■ REQUIRED WORK ■
From the data below, set down exactly the lines between the one holding "external pressure of" and the one holding "density 3.256 g/cm³;", inclusive, and no others.

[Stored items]
================================

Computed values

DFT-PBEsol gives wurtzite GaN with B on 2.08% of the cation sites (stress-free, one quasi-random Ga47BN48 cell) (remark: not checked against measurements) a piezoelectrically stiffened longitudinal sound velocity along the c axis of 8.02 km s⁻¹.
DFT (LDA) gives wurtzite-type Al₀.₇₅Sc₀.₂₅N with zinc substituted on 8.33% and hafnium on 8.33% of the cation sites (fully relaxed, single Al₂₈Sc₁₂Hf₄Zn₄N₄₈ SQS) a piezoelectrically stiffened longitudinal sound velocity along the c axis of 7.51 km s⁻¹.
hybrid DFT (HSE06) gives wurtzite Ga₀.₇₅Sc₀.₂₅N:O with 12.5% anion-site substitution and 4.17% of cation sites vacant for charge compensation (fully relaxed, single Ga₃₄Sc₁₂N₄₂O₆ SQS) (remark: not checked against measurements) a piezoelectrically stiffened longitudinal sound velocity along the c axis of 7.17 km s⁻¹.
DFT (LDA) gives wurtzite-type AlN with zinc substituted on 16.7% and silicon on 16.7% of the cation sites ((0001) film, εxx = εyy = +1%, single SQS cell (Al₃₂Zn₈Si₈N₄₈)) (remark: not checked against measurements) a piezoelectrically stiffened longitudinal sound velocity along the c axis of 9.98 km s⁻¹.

================================

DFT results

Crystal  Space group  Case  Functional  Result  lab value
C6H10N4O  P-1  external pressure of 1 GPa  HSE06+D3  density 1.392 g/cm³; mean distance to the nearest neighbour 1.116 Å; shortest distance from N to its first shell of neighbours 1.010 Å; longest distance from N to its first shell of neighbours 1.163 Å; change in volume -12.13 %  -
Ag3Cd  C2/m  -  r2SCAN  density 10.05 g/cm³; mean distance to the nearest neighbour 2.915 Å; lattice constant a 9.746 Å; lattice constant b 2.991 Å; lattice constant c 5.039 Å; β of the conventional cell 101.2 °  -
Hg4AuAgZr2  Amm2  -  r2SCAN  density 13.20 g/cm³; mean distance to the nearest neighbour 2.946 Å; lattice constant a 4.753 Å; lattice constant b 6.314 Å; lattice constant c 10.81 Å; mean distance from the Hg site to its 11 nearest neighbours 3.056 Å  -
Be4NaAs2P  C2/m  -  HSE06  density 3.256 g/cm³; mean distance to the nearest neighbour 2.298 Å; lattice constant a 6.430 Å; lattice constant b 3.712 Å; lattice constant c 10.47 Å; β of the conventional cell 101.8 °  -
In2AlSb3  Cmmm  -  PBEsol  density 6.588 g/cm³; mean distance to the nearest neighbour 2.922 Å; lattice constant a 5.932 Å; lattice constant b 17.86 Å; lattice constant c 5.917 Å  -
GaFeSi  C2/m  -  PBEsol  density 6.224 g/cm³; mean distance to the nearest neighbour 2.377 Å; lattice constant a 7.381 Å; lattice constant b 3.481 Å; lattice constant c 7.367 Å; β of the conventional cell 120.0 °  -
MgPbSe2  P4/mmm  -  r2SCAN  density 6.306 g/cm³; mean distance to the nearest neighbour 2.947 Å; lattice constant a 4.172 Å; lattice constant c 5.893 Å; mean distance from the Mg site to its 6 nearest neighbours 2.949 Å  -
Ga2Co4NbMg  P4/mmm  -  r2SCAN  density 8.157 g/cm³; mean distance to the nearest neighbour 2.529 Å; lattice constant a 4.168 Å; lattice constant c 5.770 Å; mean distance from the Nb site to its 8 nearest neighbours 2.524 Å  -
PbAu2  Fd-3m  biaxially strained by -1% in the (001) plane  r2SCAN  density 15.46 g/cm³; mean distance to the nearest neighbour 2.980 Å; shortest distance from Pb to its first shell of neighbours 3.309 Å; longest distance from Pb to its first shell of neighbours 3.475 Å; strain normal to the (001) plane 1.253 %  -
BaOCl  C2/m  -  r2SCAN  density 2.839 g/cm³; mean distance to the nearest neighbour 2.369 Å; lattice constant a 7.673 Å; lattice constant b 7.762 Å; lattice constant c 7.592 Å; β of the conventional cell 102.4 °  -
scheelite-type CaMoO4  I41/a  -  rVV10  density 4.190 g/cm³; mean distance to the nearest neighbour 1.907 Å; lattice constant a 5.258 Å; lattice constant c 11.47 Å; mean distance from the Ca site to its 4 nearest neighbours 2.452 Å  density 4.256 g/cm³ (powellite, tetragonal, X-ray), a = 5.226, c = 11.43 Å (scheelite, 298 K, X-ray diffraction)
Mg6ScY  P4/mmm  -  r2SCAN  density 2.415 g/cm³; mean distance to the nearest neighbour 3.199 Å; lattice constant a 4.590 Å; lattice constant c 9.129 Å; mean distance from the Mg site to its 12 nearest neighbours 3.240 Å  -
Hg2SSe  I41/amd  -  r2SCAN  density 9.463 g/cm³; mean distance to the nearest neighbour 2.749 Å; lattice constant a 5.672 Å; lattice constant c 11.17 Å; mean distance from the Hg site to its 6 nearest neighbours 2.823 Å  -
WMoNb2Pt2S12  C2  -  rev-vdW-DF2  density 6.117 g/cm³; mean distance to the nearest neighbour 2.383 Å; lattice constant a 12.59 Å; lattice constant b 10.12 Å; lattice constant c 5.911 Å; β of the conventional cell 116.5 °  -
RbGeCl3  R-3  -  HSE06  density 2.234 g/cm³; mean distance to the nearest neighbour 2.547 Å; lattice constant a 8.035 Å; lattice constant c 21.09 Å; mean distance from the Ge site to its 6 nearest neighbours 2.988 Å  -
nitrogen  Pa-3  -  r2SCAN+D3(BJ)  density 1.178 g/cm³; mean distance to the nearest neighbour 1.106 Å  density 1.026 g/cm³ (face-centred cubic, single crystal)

================================

■ TASK SOLUTION ■
C6H10N4O  P-1  external pressure of 1 GPa  HSE06+D3  density 1.392 g/cm³; mean distance to the nearest neighbour 1.116 Å; shortest distance from N to its first shell of neighbours 1.010 Å; longest distance from N to its first shell of neighbours 1.163 Å; change in volume -12.13 %  -
Ag3Cd  C2/m  -  r2SCAN  density 10.05 g/cm³; mean distance to the nearest neighbour 2.915 Å; lattice constant a 9.746 Å; lattice constant b 2.991 Å; lattice constant c 5.039 Å; β of the conventional cell 101.2 °  -
Hg4AuAgZr2  Amm2  -  r2SCAN  density 13.20 g/cm³; mean distance to the nearest neighbour 2.946 Å; lattice constant a 4.753 Å; lattice constant b 6.314 Å; lattice constant c 10.81 Å; mean distance from the Hg site to its 11 nearest neighbours 3.056 Å  -
Be4NaAs2P  C2/m  -  HSE06  density 3.256 g/cm³; mean distance to the nearest neighbour 2.298 Å; lattice constant a 6.430 Å; lattice constant b 3.712 Å; lattice constant c 10.47 Å; β of the conventional cell 101.8 °  -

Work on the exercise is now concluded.